Return, word for word, only the lines of the data below that lie between the line with "- cubic Cu3Au" and the line with "- rhombohedral Y2C", those two lines included.

-- PROVIDED MATERIAL follows --

Surrogate-model predictions

* monoclinic HfO2 (P21/c), Si on the Hf sublattice immediately neighbouring Na at an interstitial site: surrogate HSE06 (remark: shallow levels aren't counted) +1/0 level relative to the VBM 4.51 eV
* InGaZnO4 (P2/m), nearest-neighbour pair of Sb on the Ga sublattice and an interstitial Ga atom, an ordered alloy: surrogate HSE06 (remark: shallow levels aren't counted) thermodynamic charge transition level (+5/+3) from the valence band 1.84 eV
* α-Al2O3, interstitial O beside As at an O site: ML-predicted HSE06 (remark: shallow levels aren't counted) thermodynamic charge transition level (-1/-3) from the valence band 5.04 eV
* monoclinic ZrO2 (P21/c), one Zn atom in place of a host Zr atom next to the Ti_Zr substitutional defect: ML-estimated HSE06 neutral-state association energy 0.35 eV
Approximate values: calculated results with some random noise added.

We report the approximate HSE06 + SOC change in electron barrier height (ΔΦB,n) for wide sample 5 of the contact of amorphous Ti0.50Si0.50 on silicon with Si replaced by As at plane 4, site 1 (4 Si neighbours) as about -0.48 eV.
In the case of As for Si in plane 4 (site 6, with 4 Si as neighbours) at a contact of amorphous Ti0.50Si0.50 on Si, wide sample 6, the change in electron barrier height (ΔΦB,n) from approximate r2SCAN (VASP, relaxed, k points: 3) is -0.5 eV.
At the approximate r2SCAN (VASP, relaxed, force limit: 0.01) level, the change in electron barrier height (ΔΦB,n) for S_Si at the a-Ti0.33Si0.67/Si contact (plane 2, site 4, 4 Si neighbours, sample 4) is -0.6 eV.
Approximate r2SCAN (Ansatz, on VASP's structure) | the Ga-for-Ge substitution at site 3 in plane 1 of the a-Ti0.33(Si,Ge)0.67-on-Si0.5Ge0.5 contact (coordination 1 Ti + 2 Ge + 1 Si, sample 2) | change in electron barrier height (ΔΦB,n) | 0.1 eV
According to approximate HSE06 (VASP, unrelaxed, k points: 4), the change in electron barrier height (ΔΦB,n) for an amorphous Ti0.50Si0.50 contact on Si (sample 8) with P in place of the Si atom at site 2 in the film (adjacent to 2 Ti and 4 Si) equals -0.19 eV.
Going by approximate HSE06 + SOC, the change in electron barrier height (ΔΦB,n) for Al_Si at the a-Pt0.50Si0.50/Si contact (plane 2, site 4, 4 Si neighbours, sample 2) should be about 0.0 eV.
In the case of substitutional Ga on Si site 1 (1 Ge and 3 Si neighbours) in plane 3 of the a-Ti0.50(Si,Ge)0.50/Si0.5Ge0.5 contact (wide sample 3), the change in electron barrier height (ΔΦB,n) from approximate HSE06 + SOC is 0.18 eV.
The change in electron barrier height (ΔΦB,n) that approximate r2SCAN (VASP, unrelaxed, k points: 4) assigns to As_Ge at the a-Ti0.50(Si,Ge)0.50/Si0.5Ge0.5 contact (plane 4, site 3, 1 Ge + 3 Si neighbours, sample 2) is -0.48 eV.
Note on B for Ge in the film (site 5, with 5 Ti and 3 Ge as neighbours) at a contact of amorphous Ti0.50Ge0.50 on Ge, sample 3: change in electron barrier height (ΔΦB,n) with approximate r2SCAN (VASP, unrelaxed, k points: 4) is 0.0 eV.
The short answer is that the approximate r2SCAN (VASP, relaxed) change in electron barrier height (ΔΦB,n) for P_Si at the a-Ti0.33Si0.67/Si contact (plane 5, site 2, 4 Si neighbours, sample 1) is -1.05 eV.

Estimates for ideal, clean interfaces

- CsCl-type TbZn (100) on hexagonal Co (10-11): estimated r2SCAN+rVV10 work of separation 3.73 J/m²
- Pnma La2TiO5(100) on Pnma Sb2Se3(100): estimated r2SCAN+rVV10 work of separation 0.78 J/m²
- cubic Cu3Au (100) on tetragonal MnGa (001): estimated r2SCAN+rVV10 work of separation 3.25 J/m²
- oP10-CrB4 (101) on tetragonal BiOI (001): estimated r2SCAN+rVV10 (remark: this method failed a lab check: work of separation) work of separation 0.62 J/m²
- fluorite-type DyH2 (110) on hexagonal Tb (0001): estimated r2SCAN+rVV10 work of separation 1.74 J/m²
- NaCl-type ThSe (100) on tetragonal TiAl (001): estimated r2SCAN+rVV10 work of separation 2.29 J/m²
- monoclinic Ni3Sn4 (001) on cubic NbRuSb (100): estimated r2SCAN+rVV10 (remark: this method failed a lab check: work of separation) work of separation 2.31 J/m²
- NaCl-type HoAs (100) on cubic TiN (100): estimated r2SCAN+rVV10 work of separation 1.26 J/m²
- Pmmn Ag3Sn(100) on Pm-3m LaZn(110): estimated r2SCAN+rVV10 work of separation 1.93 J/m²
- R-3m NaTmS2(10-14) on Pm-3m SrTiO3(110): estimated r2SCAN+rVV10 work of separation 0.86 J/m²
- P-3m1 Zr5Te6(11-20) on Pm-3m BaNbO3(110): estimated r2SCAN+rVV10 work of separation 1.39 J/m²
- tetragonal Ta2Ni (211) on bcc Cs (100): estimated r2SCAN+rVV10 work of separation 1.03 J/m²
- rhombohedral Y2C (10-14) on orthorhombic Sr3GeO (010): estimated r2SCAN+rVV10 (remark: this method failed a lab check: work of separation) work of separation 1.26 J/m²
- α-W (111) on monoclinic ZrSe3 (101): estimated r2SCAN+rVV10 (remark: this method failed a lab check: work of separation) work of separation 2.65 J/m²
- P63/mmc Al5C3N(0001) on F-43m GaSb(111)B: estimated r2SCAN+rVV10 work of separation 0.62 J/m²
- marcasite-type CuSe2 (010) on fcc Pt (100): estimated r2SCAN+rVV10 work of separation 2.16 J/m²
- tetragonal NbP (001) on L12 VIr3 (100): estimated r2SCAN+rVV10 work of separation 5.17 J/m²
- fcc Pb (100) on tetragonal Nb3Si2 (111): estimated r2SCAN+rVV10 work of separation 2.19 J/m²
- fcc Co (110) on rock-salt HgPo (100): estimated r2SCAN+rVV10 work of separation 2.63 J/m²
- hexagonal AlB2 (10-12) on cubic HfPdSn (110): estimated r2SCAN+rVV10 (remark: this method failed a lab check: work of separation) work of separation 2.78 J/m²
- Sr (111)/Nb2O5 (111) interface: estimated r2SCAN+rVV10 (remark: this method failed a lab check: a work of adhesion's change between two substrates) work of separation 1.86 J/m²
- Pmmn RuB2(100) on Pm-3m LaZn(111): estimated r2SCAN+rVV10 work of separation 3.13 J/m²
- Cmcm VB(010) on P4/mmm MnIr(110): estimated r2SCAN+rVV10 work of separation 5.34 J/m²
- Fm-3m Pt(111) on P63/mmc Ho(10-11): estimated r2SCAN+rVV10 work of separation 5 J/m²
- Pca21 HfO2(100) on P21/m HfSe3(10-1): estimated r2SCAN+rVV10 work of separation 0.71 J/m²
- cubic V3Si (111) on antifluorite Ir2P (111): estimated r2SCAN+rVV10 work of separation 5.54 J/m²
- cubic MgPd (100) on chalcopyrite CuBS2 (101): estimated r2SCAN+rVV10 (remark: this method failed a lab check: work of separation) work of separation 1.78 J/m²
- CaCu5-type YCo5 (10-10) on cubic TiIr3 (100): estimated r2SCAN+rVV10 work of separation 5.07 J/m²
- rutile RuO2 (110) on zircon-type HfSiO4 (100): estimated r2SCAN+rVV10 (remark: this method failed a lab check: work of separation) work of separation 0.87 J/m²
- bcc Mo (110) on rhombohedral CuGaO2 (11-20): estimated r2SCAN+rVV10 (remark: this method failed a lab check: work of separation) work of separation 2.18 J/m²
- L12 VRh3 (100) on cubic CoCr2O4 (100): estimated r2SCAN+rVV10 (remark: this method failed a lab check: work of separation) work of separation 3.49 J/m²
- rhombohedral Ni3S2 (10-11) on cubic KZnF3 (100): estimated r2SCAN+rVV10 (remark: this method failed a lab check: work of separation) work of separation 0.73 J/m²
Estimated by a model fitted to DFT

[surrogate HSE06 hybrid DFT] monoclinic HfO2 [P2_1/c], substitutional F on the O site paired with substitutional La on the Hf site (F_O–La_Hf) (remark: shallow levels aren't counted): (2+/1+) charge transition level above the VBM = 0.2 eV
[ML-HSE06 hybrid DFT] 4H-SiC, substitutional Al on the C site paired with substitutional Ti on the Si site (Al_C–Ti_Si): binding energy Eb ((Al_C–Ti_Si)^1+ from Al_C^1+ + Ti_Si^0, energy cost of separating the pair) = 0.75 eV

Machine-learning estimates, not calculations

Calculations on cubic scandium monoselenide (100)/cubic YRh₂(100) with ML-r²SCAN+rVV10 yield a work of separation of 2.16 J/m^2.

With ML-r²SCAN+rVV10, we obtain for tetragonal nickel fluoride (100)/rhombohedral lithium niobate (112̄0) a work of separation of 1.99 J/m^2.

Calculations on orthorhombic Ti₂Se(110)/trigonal neodymium oxide (0001) with ML-r²SCAN+rVV10 (remark: this method failed a lab check: work of separation) yield a work of separation of 1.85 J/m^2.

With ML-r²SCAN+rVV10, we obtain for tetragonal copper gallium diselenide (110)/monoclinic PbTi₃O₇(100) a work of separation of 0.66 J/m^2.

Calculations on rhombohedral SrNiF₆(112̄0)/cubic beryllium sulfide (111)B with ML-r²SCAN+rVV10 yield a work of separation of 1.42 J/m^2.

With ML-r²SCAN+rVV10, we obtain for tetragonal Nb₃B₂(111)/trigonal Ag₂BaS₂(101̄1) (remark: this method failed a lab check: work of separation) a work of separation of 1.97 J/m^2.

Calculations on Pnma Cr3C2(100) on P4mm BaTiO3(100) with ML-r²SCAN+rVV10 (remark: this method failed a lab check: work of separation) yield a work of separation of 3.05 J/m^2.

With ML-r²SCAN+rVV10, we obtain for lead(001) deposited on Ru-terminated caesium chloride-type ruthenium monosilicide (111) (remark: this method has passed no lab check, and failed one on pairs that react) a work of separation of 2.01 J/m^2.

Calculations on tetragonal molybdenum dioxide (001)/trigonal Ti₆O(101̄0) with ML-r²SCAN+rVV10 yield a work of separation of 4.93 J/m^2.

With ML-r²SCAN+rVV10, we obtain for P63/mmc Tb(10-10) on I41/a SrMoO4(001) (remark: this method failed a lab check: work of separation) a work of separation of 2.06 J/m^2.

Calculations on tetragonal cadmium germanium arsenide (100)/orthorhombic zinc chloride (100) with ML-r²SCAN+rVV10 yield a work of separation of 0.54 J/m^2.

Calculations on Pm-3m TiRu(100) on Cmcm ZrGe2(010) with ML-r²SCAN+rVV10 yield a work of separation of 4.31 J/m^2.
Estimated by a model fitted to DFT

Task: estimate the estimated r2SCAN+rVV10 result for I4/mcm Ta2B(101) on R-3m Sb(0001).
Answer: work of separation 2.6 J/m²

Estimates for ideal, clean interfaces

{"compound": "Cmce Ga(001) on F-43m AlAs(110)", "method": "ML-estimated r2SCAN+rVV10", "remark": "this method failed a lab check: work of separation", "work of separation per unit area [J/m²]": 0.9}
{"compound": "cubic SnTe(100) with a cubic V₃Sn(100) overlayer", "method": "ML-estimated r2SCAN+rVV10", "remark": "this method failed a lab check: work of separation", "work of separation per unit area [J/m²]": 1.9}
{"compound": "Ta-terminated TaN(0001) (tungsten carbide structure)–Pb(111) interface", "method": "ML-estimated r2SCAN+rVV10", "remark": "this method has passed no lab check, and failed one on pairs that react", "interface separation energy [J/m²]": 3}
{"compound": "orthorhombic Si₂CN₄(100) with a C40 NbGe₂(101̄0) overlayer", "method": "ML-estimated r2SCAN+rVV10", "remark": "this method failed a lab check: work of separation", "work of separation per unit area [J/m²]": 1.8}
{"compound": "Pnnm CaBr2(100) on Pnma BiF3(100)", "method": "ML-estimated r2SCAN+rVV10", "work of separation per unit area [J/m²]": 0.8}
{"compound": "Fm-3m GeTe(110) on P4mm PbTiO3(100)", "method": "ML-estimated r2SCAN+rVV10", "work of separation per unit area [J/m²]": 0.6}
{"compound": "Pm-3m ScPt3(110) on F-43m TiNiSn(110)", "method": "ML-estimated r2SCAN+rVV10", "remark": "this method failed a lab check: work of separation", "work of separation per unit area [J/m²]": 4.4}
{"compound": "orthorhombic AlInN₂(100) [wurtzite (11-20)] with a cubic ScPd₃(100) overlayer", "method": "ML-estimated r2SCAN+rVV10", "remark": "this method failed a lab check: work of separation", "work of separation per unit area [J/m²]": 3.7}
{"compound": "tetragonal Cr₅B₃(001) with a hexagonal TiSe(101̄0) overlayer", "method": "ML-estimated r2SCAN+rVV10", "work of separation per unit area [J/m²]": 3.5}
{"compound": "cubic TaN(100) with a tetragonal Zr₃Te(100) overlayer", "method": "ML-estimated r2SCAN+rVV10", "work of separation per unit area [J/m²]": 2.3}
{"compound": "rock-salt KI(100) with an antiperovskite Sr₃BiN(100) overlayer", "method": "ML-estimated r2SCAN+rVV10", "work of separation per unit area [J/m²]": 0.5}
{"compound": "Ti-terminated Ti₃SiC₂(0001) (312 MAX type)–CuPd(110) interface", "method": "ML-estimated r2SCAN+rVV10", "remark": "this method has passed no lab check, and failed one on pairs that react", "interface separation energy [J/m²]": 4.7}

-- PROVIDED MATERIAL concluded --

** SOLVED EXERCISE **
- cubic Cu3Au (100) on tetragonal MnGa (001): estimated r2SCAN+rVV10 work of separation 3.25 J/m²
- oP10-CrB4 (101) on tetragonal BiOI (001): estimated r2SCAN+rVV10 (remark: this method failed a lab check: work of separation) work of separation 0.62 J/m²
- fluorite-type DyH2 (110) on hexagonal Tb (0001): estimated r2SCAN+rVV10 work of separation 1.74 J/m²
- NaCl-type ThSe (100) on tetragonal TiAl (001): estimated r2SCAN+rVV10 work of separation 2.29 J/m²
- monoclinic Ni3Sn4 (001) on cubic NbRuSb (100): estimated r2SCAN+rVV10 (remark: this method failed a lab check: work of separation) work of separation 2.31 J/m²
- NaCl-type HoAs (100) on cubic TiN (100): estimated r2SCAN+rVV10 work of separation 1.26 J/m²
- Pmmn Ag3Sn(100) on Pm-3m LaZn(110): estimated r2SCAN+rVV10 work of separation 1.93 J/m²
- R-3m NaTmS2(10-14) on Pm-3m SrTiO3(110): estimated r2SCAN+rVV10 work of separation 0.86 J/m²
- P-3m1 Zr5Te6(11-20) on Pm-3m BaNbO3(110): estimated r2SCAN+rVV10 work of separation 1.39 J/m²
- tetragonal Ta2Ni (211) on bcc Cs (100): estimated r2SCAN+rVV10 work of separation 1.03 J/m²
- rhombohedral Y2C (10-14) on orthorhombic Sr3GeO (010): estimated r2SCAN+rVV10 (remark: this method failed a lab check: work of separation) work of separation 1.26 J/m²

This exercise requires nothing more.